§ WHAT IS REQUIRED
Of all the entries below, retype only the lines from the one with "B–Se pair (neutral" through the one with "indium phosphide &", exactly as they appear.

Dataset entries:
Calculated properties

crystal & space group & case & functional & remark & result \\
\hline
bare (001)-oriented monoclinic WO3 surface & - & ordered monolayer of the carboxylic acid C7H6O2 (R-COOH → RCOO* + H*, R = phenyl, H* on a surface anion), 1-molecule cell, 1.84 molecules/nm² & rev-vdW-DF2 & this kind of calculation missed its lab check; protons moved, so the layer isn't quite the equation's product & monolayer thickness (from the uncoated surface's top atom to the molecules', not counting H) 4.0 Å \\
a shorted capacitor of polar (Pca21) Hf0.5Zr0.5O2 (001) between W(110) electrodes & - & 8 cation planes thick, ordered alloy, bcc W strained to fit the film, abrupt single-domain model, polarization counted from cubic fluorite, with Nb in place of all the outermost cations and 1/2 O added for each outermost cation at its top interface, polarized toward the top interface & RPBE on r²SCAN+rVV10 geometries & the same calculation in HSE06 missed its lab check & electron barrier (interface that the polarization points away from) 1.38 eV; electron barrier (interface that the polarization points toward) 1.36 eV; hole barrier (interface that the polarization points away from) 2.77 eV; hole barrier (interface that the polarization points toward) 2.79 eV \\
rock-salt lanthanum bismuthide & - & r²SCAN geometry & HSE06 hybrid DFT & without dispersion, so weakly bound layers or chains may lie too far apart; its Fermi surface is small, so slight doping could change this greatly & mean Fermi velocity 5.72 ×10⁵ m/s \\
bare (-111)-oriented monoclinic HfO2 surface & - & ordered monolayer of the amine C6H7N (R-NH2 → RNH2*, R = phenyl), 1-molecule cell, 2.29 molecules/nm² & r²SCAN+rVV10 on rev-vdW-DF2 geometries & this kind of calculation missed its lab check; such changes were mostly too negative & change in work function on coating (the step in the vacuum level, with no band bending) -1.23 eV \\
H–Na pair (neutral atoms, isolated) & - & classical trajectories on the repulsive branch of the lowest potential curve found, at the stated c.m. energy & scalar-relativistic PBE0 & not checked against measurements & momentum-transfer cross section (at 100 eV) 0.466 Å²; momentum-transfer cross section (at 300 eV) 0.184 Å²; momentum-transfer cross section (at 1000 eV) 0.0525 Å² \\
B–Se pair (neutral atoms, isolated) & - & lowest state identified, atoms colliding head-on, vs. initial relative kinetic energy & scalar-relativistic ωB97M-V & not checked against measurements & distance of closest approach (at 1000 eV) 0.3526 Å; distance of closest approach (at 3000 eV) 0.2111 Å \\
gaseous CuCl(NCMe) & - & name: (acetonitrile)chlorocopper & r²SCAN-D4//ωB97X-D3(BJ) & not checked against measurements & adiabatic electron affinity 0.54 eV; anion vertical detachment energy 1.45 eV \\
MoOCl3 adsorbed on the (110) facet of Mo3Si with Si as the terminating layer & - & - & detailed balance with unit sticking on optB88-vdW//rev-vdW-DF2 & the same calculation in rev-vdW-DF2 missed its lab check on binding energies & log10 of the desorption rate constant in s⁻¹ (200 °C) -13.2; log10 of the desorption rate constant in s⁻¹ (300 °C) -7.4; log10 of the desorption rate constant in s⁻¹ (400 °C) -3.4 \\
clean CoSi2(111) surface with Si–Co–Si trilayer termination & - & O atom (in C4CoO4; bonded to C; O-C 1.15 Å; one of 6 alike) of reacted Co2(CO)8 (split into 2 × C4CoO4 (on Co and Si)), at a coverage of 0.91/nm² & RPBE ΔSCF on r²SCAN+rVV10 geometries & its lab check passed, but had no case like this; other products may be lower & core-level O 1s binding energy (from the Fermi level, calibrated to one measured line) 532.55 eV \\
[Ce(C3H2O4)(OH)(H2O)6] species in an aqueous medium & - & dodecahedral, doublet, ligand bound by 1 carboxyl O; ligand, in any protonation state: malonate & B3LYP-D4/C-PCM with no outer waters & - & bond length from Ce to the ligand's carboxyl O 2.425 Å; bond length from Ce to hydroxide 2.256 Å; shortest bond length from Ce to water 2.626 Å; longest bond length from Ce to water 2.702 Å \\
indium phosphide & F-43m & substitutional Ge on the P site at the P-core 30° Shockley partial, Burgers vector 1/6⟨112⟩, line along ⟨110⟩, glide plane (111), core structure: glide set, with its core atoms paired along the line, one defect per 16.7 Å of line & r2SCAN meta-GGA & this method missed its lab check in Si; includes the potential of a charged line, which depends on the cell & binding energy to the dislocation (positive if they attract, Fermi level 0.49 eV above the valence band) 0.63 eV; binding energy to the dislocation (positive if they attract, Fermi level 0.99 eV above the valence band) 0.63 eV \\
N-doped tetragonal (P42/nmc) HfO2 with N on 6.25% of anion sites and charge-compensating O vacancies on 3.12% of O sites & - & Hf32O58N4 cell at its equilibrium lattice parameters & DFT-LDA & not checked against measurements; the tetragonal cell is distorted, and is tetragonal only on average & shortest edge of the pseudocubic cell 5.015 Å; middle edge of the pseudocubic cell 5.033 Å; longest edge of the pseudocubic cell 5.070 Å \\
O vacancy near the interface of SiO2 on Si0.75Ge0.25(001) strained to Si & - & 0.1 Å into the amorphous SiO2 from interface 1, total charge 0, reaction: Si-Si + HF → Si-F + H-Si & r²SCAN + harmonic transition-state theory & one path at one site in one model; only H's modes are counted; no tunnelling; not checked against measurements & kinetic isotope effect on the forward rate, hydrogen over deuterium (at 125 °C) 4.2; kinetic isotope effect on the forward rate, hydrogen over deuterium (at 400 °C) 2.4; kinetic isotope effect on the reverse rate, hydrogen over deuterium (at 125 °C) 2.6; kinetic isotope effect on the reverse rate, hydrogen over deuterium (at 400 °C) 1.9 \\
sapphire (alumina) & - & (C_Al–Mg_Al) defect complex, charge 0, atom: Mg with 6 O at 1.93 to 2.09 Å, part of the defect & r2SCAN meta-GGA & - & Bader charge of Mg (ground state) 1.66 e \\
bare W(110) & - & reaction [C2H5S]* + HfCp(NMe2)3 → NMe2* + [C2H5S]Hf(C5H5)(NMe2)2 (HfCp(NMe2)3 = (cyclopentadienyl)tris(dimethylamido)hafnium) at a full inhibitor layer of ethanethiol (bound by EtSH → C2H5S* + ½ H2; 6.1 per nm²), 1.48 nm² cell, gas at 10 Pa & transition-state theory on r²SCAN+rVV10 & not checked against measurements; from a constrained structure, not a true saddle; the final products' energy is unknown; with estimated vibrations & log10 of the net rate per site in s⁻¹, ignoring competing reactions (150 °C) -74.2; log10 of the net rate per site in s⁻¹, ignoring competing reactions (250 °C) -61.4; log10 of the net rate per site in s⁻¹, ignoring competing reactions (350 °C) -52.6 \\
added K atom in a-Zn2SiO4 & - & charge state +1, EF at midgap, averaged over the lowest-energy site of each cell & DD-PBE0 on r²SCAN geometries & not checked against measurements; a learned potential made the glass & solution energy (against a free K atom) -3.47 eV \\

§ OUTPUT OF THE TASK
B–Se pair (neutral atoms, isolated) & - & lowest state identified, atoms colliding head-on, vs. initial relative kinetic energy & scalar-relativistic ωB97M-V & not checked against measurements & distance of closest approach (at 1000 eV) 0.3526 Å; distance of closest approach (at 3000 eV) 0.2111 Å \\
gaseous CuCl(NCMe) & - & name: (acetonitrile)chlorocopper & r²SCAN-D4//ωB97X-D3(BJ) & not checked against measurements & adiabatic electron affinity 0.54 eV; anion vertical detachment energy 1.45 eV \\
MoOCl3 adsorbed on the (110) facet of Mo3Si with Si as the terminating layer & - & - & detailed balance with unit sticking on optB88-vdW//rev-vdW-DF2 & the same calculation in rev-vdW-DF2 missed its lab check on binding energies & log10 of the desorption rate constant in s⁻¹ (200 °C) -13.2; log10 of the desorption rate constant in s⁻¹ (300 °C) -7.4; log10 of the desorption rate constant in s⁻¹ (400 °C) -3.4 \\
clean CoSi2(111) surface with Si–Co–Si trilayer termination & - & O atom (in C4CoO4; bonded to C; O-C 1.15 Å; one of 6 alike) of reacted Co2(CO)8 (split into 2 × C4CoO4 (on Co and Si)), at a coverage of 0.91/nm² & RPBE ΔSCF on r²SCAN+rVV10 geometries & its lab check passed, but had no case like this; other products may be lower & core-level O 1s binding energy (from the Fermi level, calibrated to one measured line) 532.55 eV \\
[Ce(C3H2O4)(OH)(H2O)6] species in an aqueous medium & - & dodecahedral, doublet, ligand bound by 1 carboxyl O; ligand, in any protonation state: malonate & B3LYP-D4/C-PCM with no outer waters & - & bond length from Ce to the ligand's carboxyl O 2.425 Å; bond length from Ce to hydroxide 2.256 Å; shortest bond length from Ce to water 2.626 Å; longest bond length from Ce to water 2.702 Å \\
indium phosphide & F-43m & substitutional Ge on the P site at the P-core 30° Shockley partial, Burgers vector 1/6⟨112⟩, line along ⟨110⟩, glide plane (111), core structure: glide set, with its core atoms paired along the line, one defect per 16.7 Å of line & r2SCAN meta-GGA & this method missed its lab check in Si; includes the potential of a charged line, which depends on the cell & binding energy to the dislocation (positive if they attract, Fermi level 0.49 eV above the valence band) 0.63 eV; binding energy to the dislocation (positive if they attract, Fermi level 0.99 eV above the valence band) 0.63 eV \\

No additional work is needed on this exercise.